__WHAT THE EXERCISE ASKS__
Word for word, set down every line of the entries below from the line with "With r²SCAN, we obtain for Sc2NiPt2Zn" to the line with "Calculations on Ca2Ag4In3", including both, and no other line.

__SUPPLIED RECORDS__

== Segment start ==

PdNi3GeSi (space group P2_1/m, monoclinic) / LDA / atomic volume 11.6 Å³/atom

DFT results

ZnSc2Y [#71], (1 1 2) surface plane, Sc termination above YZn by r2SCAN => outward relaxation of surface Sc atoms relative to the slab center -0.12 angstrom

Calculations on Y3Zr2Sb3 (space group P63/mcm) with r²SCAN+rVV10 yield an ε′(633 nm) of 2.2 and an imaginary part of the dielectric function at 633 nm of 14.
With r²SCAN, we obtain for Ca2ZrPt4Ge3 (space group P-4m2) an ε′(633 nm) of 4.1 and an imaginary part of the dielectric function at 633 nm of 16.
With r²SCAN, we obtain for Sc2NiPt2Zn (space group Ibam) an ε′(633 nm) of -2.6 and an imaginary part of the dielectric function at 633 nm of 24.
Calculations on Sc4Pt3Sn (space group R-3m) with r²SCAN yield an ε′(633 nm) of -2.5 and an imaginary part of the dielectric function at 633 nm of 10.
Calculations on Ca2Ag4In3 (space group Cmce) with r²SCAN yield an ε′(633 nm) of -15 and an imaginary part of the dielectric function at 633 nm of 12.
Calculations on HfPd9Al2 (space group P4/mmm) with r²SCAN yield an ε′(633 nm) of 7.1 and an imaginary part of the dielectric function at 633 nm of 30.
Calculations on TbNi4B (space group P6/mmm) with r²SCAN yield an ε′(633 nm) of -6.2 and an imaginary part of the dielectric function at 633 nm of 27.
Calculations on Y6MgRh2 (space group Immm) with r²SCAN yield an ε′(633 nm) of -3.0 and an imaginary part of the dielectric function at 633 nm of 23.
Calculations on BaScPd2Ga2 (space group P-3m1) with r²SCAN yield an ε′(633 nm) of -0.91 and an imaginary part of the dielectric function at 633 nm of 12.
Calculations on LuFe4B (space group P6/mmm) with r²SCAN yield an ε′(633 nm) of -2.9 and an imaginary part of the dielectric function at 633 nm of 23.
Calculations on Y6Mg23 (space group Fm-3m) with r²SCAN yield an ε′(633 nm) of -8.5 and an imaginary part of the dielectric function at 633 nm of 20.
With r²SCAN, we obtain for TiMo3 (space group P21/m) an ε′(633 nm) of -2.8 and an imaginary part of the dielectric function at 633 nm of 31.
Calculations on Eu2Os3B5 (space group C2) with r²SCAN yield an ε′(633 nm) of 9.6 and an imaginary part of the dielectric function at 633 nm of 14.
With r²SCAN, we obtain for Y2Zn5Al (space group Cmcm) an ε′(633 nm) of -6.2 and an imaginary part of the dielectric function at 633 nm of 15.
Calculations on SrF (strontium monofluoride) (space group Fddd) with r²SCAN yield an ε′(633 nm) of -2.5 and an imaginary part of the dielectric function at 633 nm of 2.2.
With r²SCAN, we obtain for Sc3Pd4 (space group R-3) an ε′(633 nm) of -0.90 and an imaginary part of the dielectric function at 633 nm of 10.
With r²SCAN, we obtain for Mg2Zn3Ge (space group R-3m) an ε′(633 nm) of -23 and an imaginary part of the dielectric function at 633 nm of 26.
With r²SCAN, we obtain for Pd4AuZn5 (space group P4/mmm) an ε′(633 nm) of -9.7 and an imaginary part of the dielectric function at 633 nm of 7.4.
Calculations on KCu4S3 (space group P4/mmm) with r²SCAN yield an ε′(633 nm) of 4.9 and an imaginary part of the dielectric function at 633 nm of 1.0.
With r²SCAN, we obtain for CaRuRhAs2 (space group I-4m2) an ε′(633 nm) of 4.1 and an imaginary part of the dielectric function at 633 nm of 16.
Calculations on TaGa (space group Cmcm) with r²SCAN yield an ε′(633 nm) of 3.4 and an imaginary part of the dielectric function at 633 nm of 21.
Calculations on Au11Bi3 (space group Immm) with r²SCAN yield an ε′(633 nm) of -15 and an imaginary part of the dielectric function at 633 nm of 25.
With r²SCAN+rVV10, we obtain for In4As3S (space group I-42m) an ε′(633 nm) of 7.5 and an imaginary part of the dielectric function at 633 nm of 0.47.
With r²SCAN, we obtain for Y4Mg (space group I4/mmm) an ε′(633 nm) of 2.1 and an imaginary part of the dielectric function at 633 nm of 15.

== Segment end ==

__PROBLEM SOLUTION__
With r²SCAN, we obtain for Sc2NiPt2Zn (space group Ibam) an ε′(633 nm) of -2.6 and an imaginary part of the dielectric function at 633 nm of 24.
Calculations on Sc4Pt3Sn (space group R-3m) with r²SCAN yield an ε′(633 nm) of -2.5 and an imaginary part of the dielectric function at 633 nm of 10.
Calculations on Ca2Ag4In3 (space group Cmce) with r²SCAN yield an ε′(633 nm) of -15 and an imaginary part of the dielectric function at 633 nm of 12.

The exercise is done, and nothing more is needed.